■ Your goal ■
Keep each line of the material that includes "amorphous", and leave out the rest.

■ Data shown ■
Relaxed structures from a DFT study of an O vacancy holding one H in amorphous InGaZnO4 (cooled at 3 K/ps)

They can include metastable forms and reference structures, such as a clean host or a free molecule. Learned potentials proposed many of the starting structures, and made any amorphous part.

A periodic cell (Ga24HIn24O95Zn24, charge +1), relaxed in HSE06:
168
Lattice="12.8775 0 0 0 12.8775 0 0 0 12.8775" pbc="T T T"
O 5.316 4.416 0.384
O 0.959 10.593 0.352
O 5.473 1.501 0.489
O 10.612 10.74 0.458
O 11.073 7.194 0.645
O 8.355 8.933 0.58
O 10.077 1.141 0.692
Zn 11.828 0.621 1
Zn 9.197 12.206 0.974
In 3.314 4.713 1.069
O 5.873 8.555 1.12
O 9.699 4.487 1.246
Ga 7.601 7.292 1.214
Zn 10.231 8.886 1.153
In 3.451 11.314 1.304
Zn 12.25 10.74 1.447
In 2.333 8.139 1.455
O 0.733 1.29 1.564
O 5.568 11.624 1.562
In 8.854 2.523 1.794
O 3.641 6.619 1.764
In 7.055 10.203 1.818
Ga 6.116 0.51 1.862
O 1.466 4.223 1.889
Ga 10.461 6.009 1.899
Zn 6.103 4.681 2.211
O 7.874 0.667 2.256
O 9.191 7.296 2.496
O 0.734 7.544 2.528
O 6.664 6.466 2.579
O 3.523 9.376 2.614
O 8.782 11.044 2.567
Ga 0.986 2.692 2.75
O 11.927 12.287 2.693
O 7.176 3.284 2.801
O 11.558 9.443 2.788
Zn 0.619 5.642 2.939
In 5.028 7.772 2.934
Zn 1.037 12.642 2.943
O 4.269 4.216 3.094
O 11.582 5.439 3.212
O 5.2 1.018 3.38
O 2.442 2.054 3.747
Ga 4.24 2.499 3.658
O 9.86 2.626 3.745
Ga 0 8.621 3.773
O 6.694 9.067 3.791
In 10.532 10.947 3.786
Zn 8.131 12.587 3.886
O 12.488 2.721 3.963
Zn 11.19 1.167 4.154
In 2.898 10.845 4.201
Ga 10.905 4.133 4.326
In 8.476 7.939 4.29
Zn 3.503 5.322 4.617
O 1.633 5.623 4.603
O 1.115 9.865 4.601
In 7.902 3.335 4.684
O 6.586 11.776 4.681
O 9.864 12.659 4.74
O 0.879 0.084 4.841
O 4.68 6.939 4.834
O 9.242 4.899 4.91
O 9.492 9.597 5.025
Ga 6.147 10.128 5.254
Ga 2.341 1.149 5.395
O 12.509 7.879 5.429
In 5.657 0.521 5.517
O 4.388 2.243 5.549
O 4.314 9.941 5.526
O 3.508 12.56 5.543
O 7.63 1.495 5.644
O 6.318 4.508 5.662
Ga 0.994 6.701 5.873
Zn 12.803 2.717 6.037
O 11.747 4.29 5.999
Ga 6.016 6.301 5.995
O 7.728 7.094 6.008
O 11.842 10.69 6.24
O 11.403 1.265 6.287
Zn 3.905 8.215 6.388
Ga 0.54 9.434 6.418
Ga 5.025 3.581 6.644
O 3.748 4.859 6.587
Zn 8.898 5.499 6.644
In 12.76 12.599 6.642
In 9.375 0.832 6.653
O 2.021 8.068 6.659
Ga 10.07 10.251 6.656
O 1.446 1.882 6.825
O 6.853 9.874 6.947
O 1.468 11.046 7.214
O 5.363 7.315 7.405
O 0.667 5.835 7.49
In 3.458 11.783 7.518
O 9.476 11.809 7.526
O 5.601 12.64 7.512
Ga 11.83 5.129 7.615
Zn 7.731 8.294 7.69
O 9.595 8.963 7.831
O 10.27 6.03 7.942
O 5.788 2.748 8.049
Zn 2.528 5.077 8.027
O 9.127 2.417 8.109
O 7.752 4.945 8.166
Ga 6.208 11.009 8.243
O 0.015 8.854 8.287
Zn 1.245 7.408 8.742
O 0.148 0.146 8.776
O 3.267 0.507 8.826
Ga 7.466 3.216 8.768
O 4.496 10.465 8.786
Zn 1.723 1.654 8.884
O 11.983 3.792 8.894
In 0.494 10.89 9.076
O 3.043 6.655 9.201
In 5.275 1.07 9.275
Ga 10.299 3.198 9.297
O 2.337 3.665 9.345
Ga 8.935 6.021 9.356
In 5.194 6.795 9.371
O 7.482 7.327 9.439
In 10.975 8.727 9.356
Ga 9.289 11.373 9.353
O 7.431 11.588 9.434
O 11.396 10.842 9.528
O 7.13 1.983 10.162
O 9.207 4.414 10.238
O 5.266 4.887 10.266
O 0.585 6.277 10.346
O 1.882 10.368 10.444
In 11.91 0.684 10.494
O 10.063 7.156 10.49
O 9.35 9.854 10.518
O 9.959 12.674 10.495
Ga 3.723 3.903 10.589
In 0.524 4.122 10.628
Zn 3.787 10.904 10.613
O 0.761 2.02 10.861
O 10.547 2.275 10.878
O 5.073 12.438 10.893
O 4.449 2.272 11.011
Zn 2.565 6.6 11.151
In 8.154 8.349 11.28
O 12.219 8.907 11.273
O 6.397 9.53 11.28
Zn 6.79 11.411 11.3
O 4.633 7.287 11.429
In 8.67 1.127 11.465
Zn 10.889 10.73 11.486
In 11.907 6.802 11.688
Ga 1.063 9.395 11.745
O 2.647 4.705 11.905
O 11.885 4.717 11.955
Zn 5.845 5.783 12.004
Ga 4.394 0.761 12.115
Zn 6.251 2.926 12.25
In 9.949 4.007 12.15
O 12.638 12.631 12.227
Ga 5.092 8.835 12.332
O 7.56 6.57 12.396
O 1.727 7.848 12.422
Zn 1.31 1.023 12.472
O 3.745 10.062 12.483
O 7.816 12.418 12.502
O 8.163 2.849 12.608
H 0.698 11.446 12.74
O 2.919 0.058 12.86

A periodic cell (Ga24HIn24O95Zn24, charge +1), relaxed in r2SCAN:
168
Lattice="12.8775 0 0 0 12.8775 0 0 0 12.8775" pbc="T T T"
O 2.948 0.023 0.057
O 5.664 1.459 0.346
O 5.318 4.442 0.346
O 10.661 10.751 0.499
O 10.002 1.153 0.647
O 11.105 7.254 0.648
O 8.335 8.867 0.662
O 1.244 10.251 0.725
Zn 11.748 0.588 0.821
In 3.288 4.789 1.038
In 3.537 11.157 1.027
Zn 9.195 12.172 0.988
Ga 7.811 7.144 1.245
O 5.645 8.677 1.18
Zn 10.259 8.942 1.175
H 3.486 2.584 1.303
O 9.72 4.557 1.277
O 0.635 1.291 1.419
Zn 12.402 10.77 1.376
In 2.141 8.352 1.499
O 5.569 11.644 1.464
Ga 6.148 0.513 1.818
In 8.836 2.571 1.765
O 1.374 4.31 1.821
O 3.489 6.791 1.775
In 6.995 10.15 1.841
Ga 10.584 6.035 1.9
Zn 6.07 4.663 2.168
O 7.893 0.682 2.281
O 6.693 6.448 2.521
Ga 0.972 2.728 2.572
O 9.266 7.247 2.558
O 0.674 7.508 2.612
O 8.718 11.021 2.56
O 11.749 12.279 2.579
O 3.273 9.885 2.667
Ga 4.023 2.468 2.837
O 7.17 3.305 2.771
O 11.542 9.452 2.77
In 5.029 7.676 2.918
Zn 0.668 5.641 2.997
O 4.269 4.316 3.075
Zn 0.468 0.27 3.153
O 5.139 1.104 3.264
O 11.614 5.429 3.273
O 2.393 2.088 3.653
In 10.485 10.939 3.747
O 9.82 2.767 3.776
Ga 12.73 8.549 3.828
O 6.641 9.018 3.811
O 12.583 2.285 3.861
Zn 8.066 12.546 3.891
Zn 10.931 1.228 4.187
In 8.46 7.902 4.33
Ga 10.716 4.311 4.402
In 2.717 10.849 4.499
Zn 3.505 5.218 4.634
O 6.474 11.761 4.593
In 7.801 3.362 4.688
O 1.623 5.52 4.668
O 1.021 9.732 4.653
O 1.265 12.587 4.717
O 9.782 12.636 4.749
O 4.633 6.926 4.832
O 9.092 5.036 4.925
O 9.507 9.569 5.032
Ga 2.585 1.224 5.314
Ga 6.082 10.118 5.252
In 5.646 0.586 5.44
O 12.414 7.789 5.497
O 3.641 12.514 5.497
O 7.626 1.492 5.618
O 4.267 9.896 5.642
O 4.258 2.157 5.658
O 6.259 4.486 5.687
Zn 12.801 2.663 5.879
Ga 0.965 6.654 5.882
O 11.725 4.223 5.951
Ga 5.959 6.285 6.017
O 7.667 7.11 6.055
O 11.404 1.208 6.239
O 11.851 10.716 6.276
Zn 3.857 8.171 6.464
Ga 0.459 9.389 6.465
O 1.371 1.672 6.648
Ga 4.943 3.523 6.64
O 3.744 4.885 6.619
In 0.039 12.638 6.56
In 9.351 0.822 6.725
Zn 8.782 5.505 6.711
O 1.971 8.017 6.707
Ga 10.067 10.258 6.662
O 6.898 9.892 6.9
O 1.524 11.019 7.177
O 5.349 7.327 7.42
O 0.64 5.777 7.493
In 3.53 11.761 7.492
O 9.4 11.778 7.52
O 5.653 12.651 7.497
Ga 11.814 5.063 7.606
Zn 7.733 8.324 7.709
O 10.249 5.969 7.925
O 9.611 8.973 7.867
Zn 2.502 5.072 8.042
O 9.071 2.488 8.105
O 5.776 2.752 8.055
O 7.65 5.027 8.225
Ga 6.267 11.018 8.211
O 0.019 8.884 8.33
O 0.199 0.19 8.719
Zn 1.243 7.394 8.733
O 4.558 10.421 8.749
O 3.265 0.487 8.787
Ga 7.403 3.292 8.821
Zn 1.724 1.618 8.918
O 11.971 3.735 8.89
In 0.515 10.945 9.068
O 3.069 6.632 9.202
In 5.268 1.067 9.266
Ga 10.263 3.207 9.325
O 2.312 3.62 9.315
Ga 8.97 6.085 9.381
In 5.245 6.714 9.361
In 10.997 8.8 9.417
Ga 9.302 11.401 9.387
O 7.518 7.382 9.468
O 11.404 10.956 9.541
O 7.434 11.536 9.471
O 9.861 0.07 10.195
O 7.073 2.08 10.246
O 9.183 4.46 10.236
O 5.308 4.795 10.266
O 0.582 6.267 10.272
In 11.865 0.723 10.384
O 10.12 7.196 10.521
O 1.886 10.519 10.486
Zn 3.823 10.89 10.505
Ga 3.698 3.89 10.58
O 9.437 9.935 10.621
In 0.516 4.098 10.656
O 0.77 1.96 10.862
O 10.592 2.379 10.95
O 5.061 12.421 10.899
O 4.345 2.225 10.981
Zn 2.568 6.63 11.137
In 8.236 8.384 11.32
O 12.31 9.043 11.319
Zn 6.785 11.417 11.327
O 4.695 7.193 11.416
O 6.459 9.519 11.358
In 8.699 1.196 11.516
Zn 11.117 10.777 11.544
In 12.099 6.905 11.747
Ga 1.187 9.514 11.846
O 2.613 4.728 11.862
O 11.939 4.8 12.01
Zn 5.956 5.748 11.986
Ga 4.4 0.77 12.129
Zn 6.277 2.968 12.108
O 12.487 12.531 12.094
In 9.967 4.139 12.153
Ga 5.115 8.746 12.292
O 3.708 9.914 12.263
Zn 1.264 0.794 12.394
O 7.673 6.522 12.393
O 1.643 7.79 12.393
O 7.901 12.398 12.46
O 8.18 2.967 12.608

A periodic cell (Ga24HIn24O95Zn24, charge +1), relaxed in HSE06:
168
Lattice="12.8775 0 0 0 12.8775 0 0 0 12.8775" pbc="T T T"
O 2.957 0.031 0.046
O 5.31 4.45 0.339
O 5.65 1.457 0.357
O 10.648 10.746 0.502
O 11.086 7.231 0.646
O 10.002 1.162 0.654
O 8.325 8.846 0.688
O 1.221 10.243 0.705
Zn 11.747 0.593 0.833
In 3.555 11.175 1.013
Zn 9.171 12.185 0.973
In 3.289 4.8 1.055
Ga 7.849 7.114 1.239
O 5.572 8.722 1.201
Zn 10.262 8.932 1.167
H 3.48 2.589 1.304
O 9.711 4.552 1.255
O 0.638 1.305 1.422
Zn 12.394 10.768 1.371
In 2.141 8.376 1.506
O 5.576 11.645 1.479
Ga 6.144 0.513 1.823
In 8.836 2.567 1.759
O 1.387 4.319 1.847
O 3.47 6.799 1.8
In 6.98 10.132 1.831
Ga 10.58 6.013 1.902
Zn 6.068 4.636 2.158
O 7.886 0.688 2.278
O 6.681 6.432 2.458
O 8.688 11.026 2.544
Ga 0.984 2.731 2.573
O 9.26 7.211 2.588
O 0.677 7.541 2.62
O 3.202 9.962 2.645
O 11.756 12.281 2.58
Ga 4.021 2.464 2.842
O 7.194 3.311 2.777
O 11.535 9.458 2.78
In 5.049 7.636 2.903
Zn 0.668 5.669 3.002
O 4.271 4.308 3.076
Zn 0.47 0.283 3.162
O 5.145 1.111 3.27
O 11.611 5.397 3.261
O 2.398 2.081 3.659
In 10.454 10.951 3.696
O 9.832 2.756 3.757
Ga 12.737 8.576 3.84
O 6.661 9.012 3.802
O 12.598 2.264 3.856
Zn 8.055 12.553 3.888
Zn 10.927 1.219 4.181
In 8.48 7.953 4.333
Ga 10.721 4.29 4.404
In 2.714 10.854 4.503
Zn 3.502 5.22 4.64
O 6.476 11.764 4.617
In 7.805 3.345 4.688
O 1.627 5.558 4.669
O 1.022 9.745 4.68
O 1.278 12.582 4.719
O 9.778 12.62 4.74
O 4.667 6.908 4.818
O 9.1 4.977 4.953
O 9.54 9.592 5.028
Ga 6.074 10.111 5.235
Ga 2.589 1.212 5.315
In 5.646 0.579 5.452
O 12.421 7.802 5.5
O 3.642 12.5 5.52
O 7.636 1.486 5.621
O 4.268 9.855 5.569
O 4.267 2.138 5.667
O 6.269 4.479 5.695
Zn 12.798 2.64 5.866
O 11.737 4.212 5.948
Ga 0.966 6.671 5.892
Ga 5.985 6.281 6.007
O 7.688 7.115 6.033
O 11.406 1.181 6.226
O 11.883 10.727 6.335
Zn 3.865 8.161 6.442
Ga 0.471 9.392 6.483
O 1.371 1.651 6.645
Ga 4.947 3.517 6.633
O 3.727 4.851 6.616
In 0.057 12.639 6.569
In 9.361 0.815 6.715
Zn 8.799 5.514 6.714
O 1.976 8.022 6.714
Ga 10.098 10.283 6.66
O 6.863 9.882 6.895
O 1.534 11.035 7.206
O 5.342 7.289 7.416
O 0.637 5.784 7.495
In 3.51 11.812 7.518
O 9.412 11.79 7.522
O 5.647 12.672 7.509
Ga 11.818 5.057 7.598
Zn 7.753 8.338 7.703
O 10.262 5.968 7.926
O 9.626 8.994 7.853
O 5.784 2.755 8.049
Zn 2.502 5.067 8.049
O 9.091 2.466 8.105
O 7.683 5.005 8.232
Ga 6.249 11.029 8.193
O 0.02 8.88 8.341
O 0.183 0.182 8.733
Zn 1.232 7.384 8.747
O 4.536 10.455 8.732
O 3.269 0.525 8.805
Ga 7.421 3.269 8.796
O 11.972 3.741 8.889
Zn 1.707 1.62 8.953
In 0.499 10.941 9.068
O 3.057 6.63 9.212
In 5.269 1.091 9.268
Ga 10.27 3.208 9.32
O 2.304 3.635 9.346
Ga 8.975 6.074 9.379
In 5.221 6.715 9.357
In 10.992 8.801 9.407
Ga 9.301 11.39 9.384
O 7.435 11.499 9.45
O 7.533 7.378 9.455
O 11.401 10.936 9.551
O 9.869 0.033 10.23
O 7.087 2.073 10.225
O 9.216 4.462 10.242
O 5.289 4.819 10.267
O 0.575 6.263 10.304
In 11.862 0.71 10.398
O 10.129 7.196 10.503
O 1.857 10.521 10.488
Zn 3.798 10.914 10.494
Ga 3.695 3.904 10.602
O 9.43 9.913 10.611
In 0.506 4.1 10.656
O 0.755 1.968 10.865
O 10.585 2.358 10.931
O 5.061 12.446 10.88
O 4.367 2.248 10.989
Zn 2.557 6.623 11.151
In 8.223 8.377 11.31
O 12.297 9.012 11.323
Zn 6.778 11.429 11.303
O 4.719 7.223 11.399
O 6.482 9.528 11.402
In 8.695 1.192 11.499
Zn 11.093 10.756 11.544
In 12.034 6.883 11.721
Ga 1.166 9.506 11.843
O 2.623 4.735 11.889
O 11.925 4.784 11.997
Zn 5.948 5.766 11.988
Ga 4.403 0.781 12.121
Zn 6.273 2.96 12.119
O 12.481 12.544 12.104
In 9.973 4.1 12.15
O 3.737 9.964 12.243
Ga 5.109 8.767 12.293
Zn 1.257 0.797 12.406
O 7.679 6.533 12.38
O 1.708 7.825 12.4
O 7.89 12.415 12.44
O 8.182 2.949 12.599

--

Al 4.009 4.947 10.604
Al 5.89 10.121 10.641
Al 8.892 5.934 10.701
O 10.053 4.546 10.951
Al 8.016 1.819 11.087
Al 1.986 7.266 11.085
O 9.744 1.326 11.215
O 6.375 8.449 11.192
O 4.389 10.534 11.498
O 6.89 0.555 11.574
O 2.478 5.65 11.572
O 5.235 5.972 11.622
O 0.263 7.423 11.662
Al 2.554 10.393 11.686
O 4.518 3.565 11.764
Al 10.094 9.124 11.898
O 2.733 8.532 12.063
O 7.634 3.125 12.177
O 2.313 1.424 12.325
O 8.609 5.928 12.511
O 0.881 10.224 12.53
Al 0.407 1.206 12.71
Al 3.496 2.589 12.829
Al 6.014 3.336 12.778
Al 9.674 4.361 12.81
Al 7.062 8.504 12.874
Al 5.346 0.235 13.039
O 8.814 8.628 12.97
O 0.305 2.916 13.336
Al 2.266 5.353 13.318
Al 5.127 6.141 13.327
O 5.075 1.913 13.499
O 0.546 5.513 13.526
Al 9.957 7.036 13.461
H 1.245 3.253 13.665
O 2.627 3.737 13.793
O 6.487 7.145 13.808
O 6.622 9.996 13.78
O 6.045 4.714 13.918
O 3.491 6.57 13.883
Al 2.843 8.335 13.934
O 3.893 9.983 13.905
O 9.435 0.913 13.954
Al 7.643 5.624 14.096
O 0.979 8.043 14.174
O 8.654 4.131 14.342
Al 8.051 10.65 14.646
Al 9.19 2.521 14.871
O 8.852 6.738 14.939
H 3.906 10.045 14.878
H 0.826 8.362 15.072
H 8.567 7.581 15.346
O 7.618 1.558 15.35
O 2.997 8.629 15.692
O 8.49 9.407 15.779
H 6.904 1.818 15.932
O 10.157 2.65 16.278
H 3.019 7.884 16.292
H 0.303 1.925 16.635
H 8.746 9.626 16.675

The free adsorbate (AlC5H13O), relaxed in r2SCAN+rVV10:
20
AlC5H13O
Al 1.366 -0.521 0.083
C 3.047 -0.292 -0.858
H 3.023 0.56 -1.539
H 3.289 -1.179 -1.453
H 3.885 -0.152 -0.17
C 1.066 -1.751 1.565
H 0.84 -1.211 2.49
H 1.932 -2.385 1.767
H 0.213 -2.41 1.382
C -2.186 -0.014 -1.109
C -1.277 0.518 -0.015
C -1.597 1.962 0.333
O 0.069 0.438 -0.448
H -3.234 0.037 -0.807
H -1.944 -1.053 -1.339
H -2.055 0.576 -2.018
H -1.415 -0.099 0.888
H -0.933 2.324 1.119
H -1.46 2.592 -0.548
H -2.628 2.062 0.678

■ Exercise solution ■
Relaxed structures from a DFT study of an O vacancy holding one H in amorphous InGaZnO4 (cooled at 3 K/ps)
They can include metastable forms and reference structures, such as a clean host or a free molecule. Learned potentials proposed many of the starting structures, and made any amorphous part.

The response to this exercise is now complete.